▶ PROBLEM REQUIREMENTS
Beginning with the first line, please return the entries exactly through the line that contains "- a 4-atom Al", and leave out all later lines.

• • •

Relaxed structures from a DFT study of these cases:
- a 2-atom Al cluster on bare θ-TaN(0001), ending in Ta
- a single Al adatom on bare θ-TaN(0001), ending in Ta
- a 3-atom Al cluster on bare θ-TaN(0001), ending in Ta
- a 4-atom Al cluster on bare θ-TaN(0001), ending in Ta
- a 5-atom Al cluster on bare θ-TaN(0001), ending in Ta
- a 6-atom Al cluster on bare θ-TaN(0001), ending in Ta

They can include metastable forms and reference structures, such as a clean host or a free molecule. Learned potentials proposed many of the starting structures, and made any amorphous part.

A slab (Al6N36Ta48), relaxed in PBEsol with the first 36 atoms held:
90
Lattice="10.1499 0 0 -5.0749 8.79 0 0 0 27.1" pbc="T T F"
Ta 0 0 2
Ta 5.075 0 2
Ta 2.537 1.465 2
Ta 7.612 1.465 2
Ta 0 2.93 2
Ta 5.075 2.93 2
Ta -2.538 4.395 2
Ta 2.537 4.395 2
Ta 0 5.86 2
Ta 5.075 5.86 2
Ta -2.538 7.325 2
Ta 2.537 7.325 2
N 3.383 0 3.44
N 8.458 0 3.44
N 0.846 1.465 3.44
N 5.921 1.465 3.44
N -1.692 2.93 3.44
N 3.383 2.93 3.44
N 0.846 4.395 3.44
N 5.921 4.395 3.44
N -1.692 5.86 3.44
N 3.383 5.86 3.44
N -4.229 7.325 3.44
N 0.846 7.325 3.44
Ta 0 0 4.88
Ta 5.075 0 4.88
Ta 2.537 1.465 4.88
Ta 7.612 1.465 4.88
Ta 0 2.93 4.88
Ta 5.075 2.93 4.88
Ta -2.538 4.395 4.88
Ta 2.537 4.395 4.88
Ta 0 5.86 4.88
Ta 5.075 5.86 4.88
Ta -2.538 7.325 4.88
Ta 2.537 7.325 4.88
N 3.385 0.001 6.321
N 0.848 1.463 6.316
N 5.916 1.466 6.323
N -1.692 2.93 6.314
N 3.389 2.93 6.324
N 0.848 4.397 6.316
N 5.916 4.394 6.323
N -1.693 5.863 6.316
N 3.385 5.86 6.32
N 0.845 7.328 6.32
N 5.92 7.323 6.32
N 3.382 8.787 6.315
Ta 7.612 1.463 7.745
Ta 0.004 2.93 7.744
Ta -2.538 4.398 7.745
Ta 5.074 0.001 7.766
Ta 2.541 1.469 7.759
Ta 5.079 2.93 7.783
Ta 2.541 4.391 7.759
Ta -0.001 5.865 7.751
Ta 5.073 5.859 7.767
Ta -2.54 7.33 7.758
Ta 2.535 7.321 7.757
Ta 5.074 8.786 7.752
N -1.666 2.931 9.144
N 0.827 1.462 9.155
N 5.923 1.451 9.19
N 3.399 2.93 9.208
N 0.826 4.399 9.155
N 5.922 4.409 9.19
N -1.685 5.894 9.153
N 3.367 5.866 9.175
N -4.227 7.337 9.175
N 0.849 7.314 9.174
N -1.708 8.785 9.175
N 3.391 8.757 9.152
Ta 0 0.001 10.628
Ta 7.675 1.433 10.561
Ta 2.496 1.453 10.595
Ta 0.016 2.931 10.608
Ta -2.476 4.427 10.561
Ta 2.497 4.409 10.593
Ta -0.001 5.86 10.627
Ta 5.038 5.884 10.65
Ta -2.557 7.326 10.647
Ta 2.518 7.325 10.645
Ta -0.036 8.766 10.647
Ta 5.179 2.929 10.721
Al 7.866 2.929 12.738
Al 6.469 0.684 12.812
Al 3.944 1.479 12.838
Al 3.938 4.361 12.837
Al 6.464 5.169 12.815
Al 5.625 2.925 14.115

A slab (Al6N36Ta48, net moment 4 μB), relaxed in r2SCAN+rVV10 with the first 36 atoms held:
90
Lattice="10.1499 0 0 -5.0749 8.79 0 0 0 27.1" pbc="T T F"
Ta 0 0 2
Ta 5.075 0 2
Ta 2.537 1.465 2
Ta 7.612 1.465 2
Ta 0 2.93 2
Ta 5.075 2.93 2
Ta -2.538 4.395 2
Ta 2.537 4.395 2
Ta 0 5.86 2
Ta 5.075 5.86 2
Ta -2.538 7.325 2
Ta 2.537 7.325 2
N 3.383 0 3.44
N 8.458 0 3.44
N 0.846 1.465 3.44
N 5.921 1.465 3.44
N -1.692 2.93 3.44
N 3.383 2.93 3.44
N 0.846 4.395 3.44
N 5.921 4.395 3.44
N -1.692 5.86 3.44
N 3.383 5.86 3.44
N -4.229 7.325 3.44
N 0.846 7.325 3.44
Ta 0 0 4.88
Ta 5.075 0 4.88
Ta 2.537 1.465 4.88
Ta 7.612 1.465 4.88
Ta 0 2.93 4.88
Ta 5.075 2.93 4.88
Ta -2.538 4.395 4.88
Ta 2.537 4.395 4.88
Ta 0 5.86 4.88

• • •

▶ EXPECTED OUTPUT
Relaxed structures from a DFT study of these cases:
- a 2-atom Al cluster on bare θ-TaN(0001), ending in Ta
- a single Al adatom on bare θ-TaN(0001), ending in Ta
- a 3-atom Al cluster on bare θ-TaN(0001), ending in Ta
- a 4-atom Al cluster on bare θ-TaN(0001), ending in Ta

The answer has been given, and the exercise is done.